Only the lines from the first line of the records through the line containing "Sn 0 11.385 13.497" belong in the answer. Copy them exactly.

Exercise data: Begin

Relaxed surfaces of DySn4Li3Pd8 (P4/mmm)

Miller indices refer to the conventional cell with roughly a = 4.5 Å, c = 12.9 Å. A slab's termination, or an adsorbate's site, needn't be the most stable one. Unless it was free, the lattice is the bulk crystal's, which may come from another functional.

A (114) slab with O added as an adsorbate (4 Dy, 12 Li, 1 O, 32 Pd and 16 Sn atoms), relaxed in RPBE with the first 32 atoms held:
65
Lattice="6.5781 0 0 0 18.4572 0 0 0 22.5436" pbc="T T F"
Dy 0 9.207 6.334
Sn 3.289 4.327 6.396
Sn 3.289 9.087 6.408
Li 0 4.349 6.513
Pd 1.718 6.726 6.535
Pd 4.86 6.726 6.535
Sn 3.289 13.744 6.514
Li 0 13.686 6.599
Li 0 18.245 6.61
Sn 3.289 18.252 6.571
Pd 1.844 11.42 6.832
Pd 4.734 11.42 6.832
Pd 1.836 2.062 6.872
Pd 4.742 2.062 6.872
Pd 1.812 15.983 6.876
Pd 4.766 15.983 6.876
Pd 1.627 4.352 8.742
Pd 4.951 4.352 8.742
Sn 0 1.973 8.85
Sn 0 6.777 8.775
Pd 1.635 9.16 8.788
Pd 4.943 9.16 8.788
Dy 3.289 6.732 8.852
Sn 0 11.475 8.873
Pd 1.705 13.677 8.869
Pd 4.873 13.677 8.869
Sn 0 15.936 8.883
Pd 1.684 18.206 8.89
Pd 4.894 18.206 8.89
Li 3.289 11.364 9.026
Li 3.289 15.935 9.029
Li 3.289 2.094 9.072
Li 0 8.852 11.024
Li 0 13.65 11.006
Li 0 18.242 11.035
Sn 3.289 4.306 11.073
Sn 3.289 9.117 11.216
Pd 1.591 11.35 11.157
Pd 4.987 11.35 11.157
Sn 3.289 13.623 11.158
Pd 1.609 15.919 11.16
Pd 4.969 15.919 11.16
Sn 3.289 18.155 11.184
Pd 1.672 2.024 11.25
Pd 4.906 2.024 11.25
Dy 0 4.504 11.275
Pd 1.894 6.675 11.701
Pd 4.684 6.675 11.701
Pd 1.47 13.639 13.148
Pd 5.108 13.639 13.148
Pd 1.467 9.145 13.222
Pd 5.111 9.145 13.222
Pd 1.474 18.168 13.207
Pd 5.104 18.168 13.207
Li 3.289 11.399 13.43
Li 3.289 15.903 13.44
Sn 0 11.385 13.497
Sn 0 15.892 13.495
Sn 0 1.973 13.611
Sn 0 6.921 13.734
Pd 1.294 4.449 13.754
Pd 5.284 4.449 13.754
Dy 3.289 2.191 13.86
Li 3.289 6.108 14.118
O 3.289 4.186 14.516

A (114) slab with O added as an adsorbate (4 Dy, 12 Li, 1 O, 32 Pd and 16 Sn atoms), relaxed in RPBE with the first 32 atoms held:
65
Lattice="6.5781 0 0 0 18.4572 0 0 0 22.5436" pbc="T T F"
Dy 0 9.207 6.334
Sn 3.289 4.327 6.396
Sn 3.289 9.087 6.408
Li 0 4.349 6.513
Pd 1.718 6.726 6.535
Pd 4.86 6.726 6.535
Sn 3.289 13.744 6.514
Li 0 13.686 6.599
Li 0 18.245 6.61
Sn 3.289 18.252 6.571
Pd 1.844 11.42 6.832
Pd 4.734 11.42 6.832
Pd 1.836 2.062 6.872
Pd 4.742 2.062 6.872
Pd 1.812 15.983 6.876
Pd 4.766 15.983 6.876
Pd 1.627 4.352 8.742
Pd 4.951 4.352 8.742
Sn 0 1.973 8.85
Sn 0 6.777 8.775
Pd 1.635 9.16 8.788
Pd 4.943 9.16 8.788
Dy 3.289 6.732 8.852
Sn 0 11.475 8.873
Pd 1.705 13.677 8.869
Pd 4.873 13.677 8.869
Sn 0 15.936 8.883
Pd 1.684 18.206 8.89
Pd 4.894 18.206 8.89
Li 3.289 11.364 9.026
Li 3.289 15.935 9.029
Li 3.289 2.094 9.072
Li 0.029 8.977 10.971
Li 0.001 13.662 11.015
Li 6.552 18.205 11.007
Pd 4.945 2.003 11.19
Sn 3.32 4.319 11.249
Dy 0.061 4.443 11.211
Sn 3.286 9.171 11.189
Pd 1.597 11.387 11.153
Pd 4.981 11.388 11.156
Sn 3.29 13.645 11.165
Pd 1.604 15.905 11.157
Pd 4.982 15.917 11.174
Sn 3.299 18.147 11.182
Pd 1.606 1.965 11.281
Pd 4.882 6.761 11.332
Pd 1.827 6.748 11.484
Pd 5.138 9.119 13.146
Pd 1.416 18.157 13.142
Pd 1.461 9.135 13.185
Pd 1.48 13.633 13.163
Pd 5.106 13.639 13.165
Pd 5.105 18.143 13.226
Li 3.298 11.379 13.433
Li 3.284 15.923 13.448
Pd 5.063 4.42 13.465
Pd 1.646 4.68 13.537
Sn 6.577 11.383 13.489
Sn 0.006 15.868 13.534
Sn 6.557 2.021 13.709
Li 3.382 6.913 13.661
Sn 6.57 6.877 13.655
Dy 3.247 2.02 13.841
O 1.625 2.826 14.857

A (114) slab with CO added as an adsorbate (1 C, 4 Dy, 12 Li, 1 O, 32 Pd and 16 Sn atoms), relaxed in RPBE with the first 32 atoms held:
66
Lattice="6.5781 0 0 0 18.4572 0 0 0 22.5436" pbc="T T F"
Dy 0 9.207 6.334
Sn 3.289 4.327 6.396
Sn 3.289 9.087 6.408
Li 0 4.349 6.513
Pd 1.718 6.726 6.535
Pd 4.86 6.726 6.535
Sn 3.289 13.744 6.514
Li 0 13.686 6.599
Li 0 18.245 6.61
Sn 3.289 18.252 6.571
Pd 1.844 11.42 6.832
Pd 4.734 11.42 6.832
Pd 1.836 2.062 6.872
Pd 4.742 2.062 6.872
Pd 1.812 15.983 6.876
Pd 4.766 15.983 6.876
Pd 1.627 4.352 8.742
Pd 4.951 4.352 8.742
Sn 0 1.973 8.85
Sn 0 6.777 8.775
Pd 1.635 9.16 8.788
Pd 4.943 9.16 8.788
Dy 3.289 6.732 8.852
Sn 0 11.475 8.873
Pd 1.705 13.677 8.869
Pd 4.873 13.677 8.869
Sn 0 15.936 8.883
Pd 1.684 18.206 8.89
Pd 4.894 18.206 8.89
Li 3.289 11.364 9.026
Li 3.289 15.935 9.029
Li 3.289 2.094 9.072
Li 0 9.071 10.959
Li 0 18.213 11.014
Sn 3.289 13.659 11.101
Dy 0 4.402 11.192
Sn 3.289 9.178 11.203
Pd 1.62 11.437 11.165
Pd 4.958 11.437 11.165
Li 0 13.646 11.154
Pd 1.59 15.876 11.182
Pd 4.988 15.876 11.182
Sn 3.289 18.102 11.18
Pd 1.661 1.97 11.26
Pd 4.917 1.97 11.26
Sn 3.289 4.369 11.286
Pd 1.65 6.795 11.286
Pd 4.928 6.795 11.286
Pd 1.432 9.099 13.152
Pd 5.146 9.099 13.152
Pd 1.434 18.147 13.204
Pd 5.145 18.147 13.204
Sn 0 11.423 13.438
Pd 1.797 13.618 13.428
Pd 4.781 13.618 13.428
Pd 1.559 4.398 13.513
Pd 5.019 4.398 13.513
Li 3.289 6.808 13.516
Li 3.289 11.222 13.503
Sn 0 15.773 13.499
Li 3.289 16.013 13.509
Sn 0 2.025 13.639
Sn 0 6.816 13.645
Dy 3.289 1.92 13.709
C 3.289 13.628 14.876
O 3.289 13.622 16.056

A (114) slab with CO added as an adsorbate (1 C, 4 Dy, 12 Li, 1 O, 32 Pd and 16 Sn atoms), relaxed in RPBE with the first 32 atoms held:
66
Lattice="6.5781 0 0 0 18.4572 0 0 0 22.5436" pbc="T T F"
Dy 0 9.207 6.334
Sn 3.289 4.327 6.396
Sn 3.289 9.087 6.408
Li 0 4.349 6.513
Pd 1.718 6.726 6.535
Pd 4.86 6.726 6.535
Sn 3.289 13.744 6.514
Li 0 13.686 6.599
Li 0 18.245 6.61
Sn 3.289 18.252 6.571
Pd 1.844 11.42 6.832
Pd 4.734 11.42 6.832
Pd 1.836 2.062 6.872
Pd 4.742 2.062 6.872
Pd 1.812 15.983 6.876
Pd 4.766 15.983 6.876
Pd 1.627 4.352 8.742
Pd 4.951 4.352 8.742
Sn 0 1.973 8.85
Sn 0 6.777 8.775
Pd 1.635 9.16 8.788
Pd 4.943 9.16 8.788
Dy 3.289 6.732 8.852
Sn 0 11.475 8.873
Pd 1.705 13.677 8.869
Pd 4.873 13.677 8.869
Sn 0 15.936 8.883
Pd 1.684 18.206 8.89
Pd 4.894 18.206 8.89
Li 3.289 11.364 9.026
Li 3.289 15.935 9.029
Li 3.289 2.094 9.072
Li 0.057 8.923 10.989
Li 0 13.654 11.014
Li 0.007 18.242 11.014
Sn 3.329 4.323 11.237
Dy 0.072 4.48 11.21
Sn 3.269 9.144 11.203
Pd 1.6 11.375 11.155
Pd 4.98 11.36 11.159
Sn 3.295 13.643 11.166
Pd 1.602 15.927 11.172
Pd 4.988 15.926 11.175
Sn 3.302 18.143 11.171
Pd 1.665 2.012 11.269
Pd 4.951 2.019 11.252
Pd 4.865 6.757 11.374
Pd 1.926 6.68 11.659
Pd 1.465 9.118 13.219
Pd 5.135 9.1 13.16
Pd 1.479 13.627 13.161
Pd 5.11 13.626 13.164
Pd 1.462 18.188 13.205
Pd 5.144 18.191 13.204
Li 3.299 11.37 13.432
Li 3.298 15.912 13.443
Pd 5.076 4.405 13.479
Sn 0.001 11.368 13.485
Sn 0.007 15.868 13.52
Sn 0.019 2.063 13.612
Dy 3.313 1.956 13.717
Sn 0.007 6.846 13.658
Li 3.417 6.845 13.799
Pd 1.722 4.48 13.883
C 2.437 4.518 15.677
O 2.686 4.605 16.809

A (114) slab with CO added as an adsorbate (1 C, 4 Dy, 12 Li, 1 O, 32 Pd and 16 Sn atoms), relaxed in RPBE with the first 32 atoms held:
66
Lattice="6.5781 0 0 0 18.4572 0 0 0 22.5436" pbc="T T F"
Dy 0 9.207 6.334
Sn 3.289 4.327 6.396
Sn 3.289 9.087 6.408
Li 0 4.349 6.513
Pd 1.718 6.726 6.535
Pd 4.86 6.726 6.535
Sn 3.289 13.744 6.514
Li 0 13.686 6.599
Li 0 18.245 6.61
Sn 3.289 18.252 6.571
Pd 1.844 11.42 6.832
Pd 4.734 11.42 6.832
Pd 1.836 2.062 6.872
Pd 4.742 2.062 6.872
Pd 1.812 15.983 6.876
Pd 4.766 15.983 6.876
Pd 1.627 4.352 8.742
Pd 4.951 4.352 8.742
Sn 0 1.973 8.85
Sn 0 6.777 8.775
Pd 1.635 9.16 8.788
Pd 4.943 9.16 8.788
Dy 3.289 6.732 8.852
Sn 0 11.475 8.873
Pd 1.705 13.677 8.869
Pd 4.873 13.677 8.869
Sn 0 15.936 8.883
Pd 1.684 18.206 8.89
Pd 4.894 18.206 8.89
Li 3.289 11.364 9.026
Li 3.289 15.935 9.029
Li 3.289 2.094 9.072
Li 0.001 8.875 11.01
Li 0 13.655 11.01
Li 0 18.247 11.025
Sn 3.29 4.314 11.218
Dy 0.001 4.513 11.195
Sn 3.289 9.134 11.209
Pd 1.594 11.362 11.159
Pd 4.984 11.362 11.158
Sn 3.289 13.642 11.161
Pd 1.604 15.933 11.168
Pd 4.974 15.933 11.168
Sn 3.289 18.161 11.177
Pd 1.638 2.026 11.256
Pd 4.94 2.026 11.257
Pd 1.871 6.697 11.644
Pd 4.709 6.698 11.641
Pd 1.465 9.136 13.213
Pd 5.113 9.136 13.212
Pd 1.475 13.634 13.155
Pd 5.103 13.634 13.155
Pd 1.462 18.176 13.211
Pd 5.115 18.175 13.211
Li 3.289 11.392 13.433
Li 3.289 15.911 13.446
Sn 0 11.384 13.495
Sn 0 15.873 13.51
Sn 6.577 2.002 13.627
Dy 3.289 2.02 13.743
Pd 1.454 4.413 13.661
Pd 5.119 4.413 13.654
Sn 6.577 6.892 13.69
Li 3.289 6.859 14.051
C 3.289 4.368 14.818
O 3.289 5.294 15.6

A (114) slab (4 Dy, 12 Li, 32 Pd and 16 Sn atoms), relaxed in RPBE with the first 32 atoms held:
64
Lattice="6.5781 0 0 0 18.4572 0 0 0 22.5436" pbc="T T F"
Dy 0 9.207 6.334
Sn 3.289 4.327 6.396
Sn 3.289 9.087 6.408
Li 0 4.349 6.513
Pd 1.718 6.726 6.535
Pd 4.86 6.726 6.535
Sn 3.289 13.744 6.514
Li 0 13.686 6.599
Li 0 18.245 6.61
Sn 3.289 18.252 6.571
Pd 1.844 11.42 6.832
Pd 4.734 11.42 6.832
Pd 1.836 2.062 6.872
Pd 4.742 2.062 6.872
Pd 1.812 15.983 6.876
Pd 4.766 15.983 6.876
Pd 1.627 4.352 8.742
Pd 4.951 4.352 8.742
Sn 0 1.973 8.85
Sn 0 6.777 8.775
Pd 1.635 9.16 8.788
Pd 4.943 9.16 8.788
Dy 3.289 6.732 8.852
Sn 0 11.475 8.873
Pd 1.705 13.677 8.869
Pd 4.873 13.677 8.869
Sn 0 15.936 8.883
Pd 1.684 18.206 8.89
Pd 4.894 18.206 8.89
Li 3.289 11.364 9.026
Li 3.289 15.935 9.029
Li 3.289 2.094 9.072
Li 0 9.024 10.971
Li 0 13.646 11.016
Li 0 18.225 11.021
Dy 0 4.403 11.191
Sn 3.289 9.15 11.197
Pd 1.604 11.373 11.157
Pd 4.974 11.373 11.157
Sn 3.289 13.639 11.169
Pd 1.593 15.908 11.177
Pd 4.985 15.908 11.177
Sn 3.289 18.115 11.174
Pd 1.656 1.975 11.262
Pd 4.922 1.975 11.262
Sn 3.289 4.358 11.277
Pd 1.668 6.77 11.308
Pd 4.91 6.77 11.308
Pd 1.451 9.066 13.169
Pd 5.127 9.066 13.169
Pd 1.473 13.601 13.169
Pd 5.105 13.601 13.169
Pd 1.448 18.164 13.214
Pd 5.13 18.164 13.214
Li 3.289 11.337 13.435
Li 3.289 15.889 13.449
Pd 1.561 4.396 13.515
Pd 5.017 4.396 13.515
Li 3.289 6.778 13.538
Sn 0 11.333 13.478
Sn 0 15.843 13.529
Sn 0 2.033 13.644
Sn 0 6.801 13.65
Dy 3.289 1.935 13.715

Exercise data: End

* _Solution_
Relaxed surfaces of DySn4Li3Pd8 (P4/mmm)

Miller indices refer to the conventional cell with roughly a = 4.5 Å, c = 12.9 Å. A slab's termination, or an adsorbate's site, needn't be the most stable one. Unless it was free, the lattice is the bulk crystal's, which may come from another functional.

A (114) slab with O added as an adsorbate (4 Dy, 12 Li, 1 O, 32 Pd and 16 Sn atoms), relaxed in RPBE with the first 32 atoms held:
65
Lattice="6.5781 0 0 0 18.4572 0 0 0 22.5436" pbc="T T F"
Dy 0 9.207 6.334
Sn 3.289 4.327 6.396
Sn 3.289 9.087 6.408
Li 0 4.349 6.513
Pd 1.718 6.726 6.535
Pd 4.86 6.726 6.535
Sn 3.289 13.744 6.514
Li 0 13.686 6.599
Li 0 18.245 6.61
Sn 3.289 18.252 6.571
Pd 1.844 11.42 6.832
Pd 4.734 11.42 6.832
Pd 1.836 2.062 6.872
Pd 4.742 2.062 6.872
Pd 1.812 15.983 6.876
Pd 4.766 15.983 6.876
Pd 1.627 4.352 8.742
Pd 4.951 4.352 8.742
Sn 0 1.973 8.85
Sn 0 6.777 8.775
Pd 1.635 9.16 8.788
Pd 4.943 9.16 8.788
Dy 3.289 6.732 8.852
Sn 0 11.475 8.873
Pd 1.705 13.677 8.869
Pd 4.873 13.677 8.869
Sn 0 15.936 8.883
Pd 1.684 18.206 8.89
Pd 4.894 18.206 8.89
Li 3.289 11.364 9.026
Li 3.289 15.935 9.029
Li 3.289 2.094 9.072
Li 0 8.852 11.024
Li 0 13.65 11.006
Li 0 18.242 11.035
Sn 3.289 4.306 11.073
Sn 3.289 9.117 11.216
Pd 1.591 11.35 11.157
Pd 4.987 11.35 11.157
Sn 3.289 13.623 11.158
Pd 1.609 15.919 11.16
Pd 4.969 15.919 11.16
Sn 3.289 18.155 11.184
Pd 1.672 2.024 11.25
Pd 4.906 2.024 11.25
Dy 0 4.504 11.275
Pd 1.894 6.675 11.701
Pd 4.684 6.675 11.701
Pd 1.47 13.639 13.148
Pd 5.108 13.639 13.148
Pd 1.467 9.145 13.222
Pd 5.111 9.145 13.222
Pd 1.474 18.168 13.207
Pd 5.104 18.168 13.207
Li 3.289 11.399 13.43
Li 3.289 15.903 13.44
Sn 0 11.385 13.497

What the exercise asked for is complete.